### What you are asked to do
Please transcribe the entries below without omitting a single character.

(Material supplied begins)

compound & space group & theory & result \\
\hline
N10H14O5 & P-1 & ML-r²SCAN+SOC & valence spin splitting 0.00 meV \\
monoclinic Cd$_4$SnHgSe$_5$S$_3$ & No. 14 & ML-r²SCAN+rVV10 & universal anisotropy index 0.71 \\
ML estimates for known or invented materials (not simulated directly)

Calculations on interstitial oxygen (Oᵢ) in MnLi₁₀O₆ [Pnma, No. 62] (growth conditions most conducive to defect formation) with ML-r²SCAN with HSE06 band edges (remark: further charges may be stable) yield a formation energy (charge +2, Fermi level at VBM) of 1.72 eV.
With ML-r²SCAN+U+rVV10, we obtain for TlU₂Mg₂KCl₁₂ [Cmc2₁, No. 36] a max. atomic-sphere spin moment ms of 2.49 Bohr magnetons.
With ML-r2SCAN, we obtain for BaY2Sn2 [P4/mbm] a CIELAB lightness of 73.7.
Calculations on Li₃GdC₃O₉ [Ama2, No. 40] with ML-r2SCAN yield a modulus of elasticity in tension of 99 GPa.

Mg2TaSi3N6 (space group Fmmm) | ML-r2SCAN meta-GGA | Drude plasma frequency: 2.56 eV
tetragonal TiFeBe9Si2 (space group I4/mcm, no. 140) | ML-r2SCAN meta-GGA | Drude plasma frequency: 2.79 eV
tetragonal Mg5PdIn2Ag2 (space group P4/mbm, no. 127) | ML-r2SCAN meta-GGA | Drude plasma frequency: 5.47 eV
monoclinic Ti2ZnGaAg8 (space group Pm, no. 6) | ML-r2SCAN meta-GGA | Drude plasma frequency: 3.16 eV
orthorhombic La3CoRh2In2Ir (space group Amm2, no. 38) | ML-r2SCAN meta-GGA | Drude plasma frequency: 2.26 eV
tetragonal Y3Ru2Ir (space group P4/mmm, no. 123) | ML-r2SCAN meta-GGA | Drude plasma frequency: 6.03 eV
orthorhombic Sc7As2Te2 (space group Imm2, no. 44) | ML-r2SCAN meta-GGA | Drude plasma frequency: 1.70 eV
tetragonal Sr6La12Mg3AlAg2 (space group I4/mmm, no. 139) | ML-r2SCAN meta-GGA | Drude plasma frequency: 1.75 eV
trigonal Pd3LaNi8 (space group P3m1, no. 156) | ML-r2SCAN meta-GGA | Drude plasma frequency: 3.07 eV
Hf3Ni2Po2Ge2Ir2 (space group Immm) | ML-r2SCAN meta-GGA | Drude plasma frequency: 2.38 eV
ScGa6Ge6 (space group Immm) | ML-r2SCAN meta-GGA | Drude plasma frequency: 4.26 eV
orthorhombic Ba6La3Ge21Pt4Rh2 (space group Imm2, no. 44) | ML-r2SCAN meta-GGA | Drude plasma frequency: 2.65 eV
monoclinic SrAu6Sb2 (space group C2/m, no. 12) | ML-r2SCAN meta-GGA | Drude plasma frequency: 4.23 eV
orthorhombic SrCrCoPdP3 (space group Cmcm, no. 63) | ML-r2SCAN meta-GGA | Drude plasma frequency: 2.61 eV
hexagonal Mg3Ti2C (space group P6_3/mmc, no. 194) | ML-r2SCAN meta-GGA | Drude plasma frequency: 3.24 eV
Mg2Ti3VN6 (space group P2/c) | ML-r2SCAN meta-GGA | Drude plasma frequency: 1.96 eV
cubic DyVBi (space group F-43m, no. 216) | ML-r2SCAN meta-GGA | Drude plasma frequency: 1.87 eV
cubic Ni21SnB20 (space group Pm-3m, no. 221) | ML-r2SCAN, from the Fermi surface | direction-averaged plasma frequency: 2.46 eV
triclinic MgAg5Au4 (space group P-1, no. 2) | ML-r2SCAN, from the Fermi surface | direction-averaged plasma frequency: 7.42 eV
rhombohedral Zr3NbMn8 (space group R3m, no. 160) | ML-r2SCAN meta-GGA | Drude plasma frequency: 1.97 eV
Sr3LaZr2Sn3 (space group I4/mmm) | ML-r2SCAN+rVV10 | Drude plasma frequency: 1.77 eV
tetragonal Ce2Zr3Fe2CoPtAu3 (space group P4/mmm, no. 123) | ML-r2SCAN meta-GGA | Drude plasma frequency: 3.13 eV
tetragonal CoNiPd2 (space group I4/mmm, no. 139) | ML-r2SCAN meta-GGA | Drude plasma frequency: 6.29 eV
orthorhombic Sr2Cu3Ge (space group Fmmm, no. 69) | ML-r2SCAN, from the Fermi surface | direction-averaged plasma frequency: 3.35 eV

(Material supplied ends)

### Solution for this task
compound & space group & theory & result \\
\hline
N10H14O5 & P-1 & ML-r²SCAN+SOC & valence spin splitting 0.00 meV \\
monoclinic Cd$_4$SnHgSe$_5$S$_3$ & No. 14 & ML-r²SCAN+rVV10 & universal anisotropy index 0.71 \\
ML estimates for known or invented materials (not simulated directly)

Calculations on interstitial oxygen (Oᵢ) in MnLi₁₀O₆ [Pnma, No. 62] (growth conditions most conducive to defect formation) with ML-r²SCAN with HSE06 band edges (remark: further charges may be stable) yield a formation energy (charge +2, Fermi level at VBM) of 1.72 eV.
With ML-r²SCAN+U+rVV10, we obtain for TlU₂Mg₂KCl₁₂ [Cmc2₁, No. 36] a max. atomic-sphere spin moment ms of 2.49 Bohr magnetons.
With ML-r2SCAN, we obtain for BaY2Sn2 [P4/mbm] a CIELAB lightness of 73.7.
Calculations on Li₃GdC₃O₉ [Ama2, No. 40] with ML-r2SCAN yield a modulus of elasticity in tension of 99 GPa.

Mg2TaSi3N6 (space group Fmmm) | ML-r2SCAN meta-GGA | Drude plasma frequency: 2.56 eV
tetragonal TiFeBe9Si2 (space group I4/mcm, no. 140) | ML-r2SCAN meta-GGA | Drude plasma frequency: 2.79 eV
tetragonal Mg5PdIn2Ag2 (space group P4/mbm, no. 127) | ML-r2SCAN meta-GGA | Drude plasma frequency: 5.47 eV
monoclinic Ti2ZnGaAg8 (space group Pm, no. 6) | ML-r2SCAN meta-GGA | Drude plasma frequency: 3.16 eV
orthorhombic La3CoRh2In2Ir (space group Amm2, no. 38) | ML-r2SCAN meta-GGA | Drude plasma frequency: 2.26 eV
tetragonal Y3Ru2Ir (space group P4/mmm, no. 123) | ML-r2SCAN meta-GGA | Drude plasma frequency: 6.03 eV
orthorhombic Sc7As2Te2 (space group Imm2, no. 44) | ML-r2SCAN meta-GGA | Drude plasma frequency: 1.70 eV
tetragonal Sr6La12Mg3AlAg2 (space group I4/mmm, no. 139) | ML-r2SCAN meta-GGA | Drude plasma frequency: 1.75 eV
trigonal Pd3LaNi8 (space group P3m1, no. 156) | ML-r2SCAN meta-GGA | Drude plasma frequency: 3.07 eV
Hf3Ni2Po2Ge2Ir2 (space group Immm) | ML-r2SCAN meta-GGA | Drude plasma frequency: 2.38 eV
ScGa6Ge6 (space group Immm) | ML-r2SCAN meta-GGA | Drude plasma frequency: 4.26 eV
orthorhombic Ba6La3Ge21Pt4Rh2 (space group Imm2, no. 44) | ML-r2SCAN meta-GGA | Drude plasma frequency: 2.65 eV
monoclinic SrAu6Sb2 (space group C2/m, no. 12) | ML-r2SCAN meta-GGA | Drude plasma frequency: 4.23 eV
orthorhombic SrCrCoPdP3 (space group Cmcm, no. 63) | ML-r2SCAN meta-GGA | Drude plasma frequency: 2.61 eV
hexagonal Mg3Ti2C (space group P6_3/mmc, no. 194) | ML-r2SCAN meta-GGA | Drude plasma frequency: 3.24 eV
Mg2Ti3VN6 (space group P2/c) | ML-r2SCAN meta-GGA | Drude plasma frequency: 1.96 eV
cubic DyVBi (space group F-43m, no. 216) | ML-r2SCAN meta-GGA | Drude plasma frequency: 1.87 eV
cubic Ni21SnB20 (space group Pm-3m, no. 221) | ML-r2SCAN, from the Fermi surface | direction-averaged plasma frequency: 2.46 eV
triclinic MgAg5Au4 (space group P-1, no. 2) | ML-r2SCAN, from the Fermi surface | direction-averaged plasma frequency: 7.42 eV
rhombohedral Zr3NbMn8 (space group R3m, no. 160) | ML-r2SCAN meta-GGA | Drude plasma frequency: 1.97 eV
Sr3LaZr2Sn3 (space group I4/mmm) | ML-r2SCAN+rVV10 | Drude plasma frequency: 1.77 eV
tetragonal Ce2Zr3Fe2CoPtAu3 (space group P4/mmm, no. 123) | ML-r2SCAN meta-GGA | Drude plasma frequency: 3.13 eV
tetragonal CoNiPd2 (space group I4/mmm, no. 139) | ML-r2SCAN meta-GGA | Drude plasma frequency: 6.29 eV
orthorhombic Sr2Cu3Ge (space group Fmmm, no. 69) | ML-r2SCAN, from the Fermi surface | direction-averaged plasma frequency: 3.35 eV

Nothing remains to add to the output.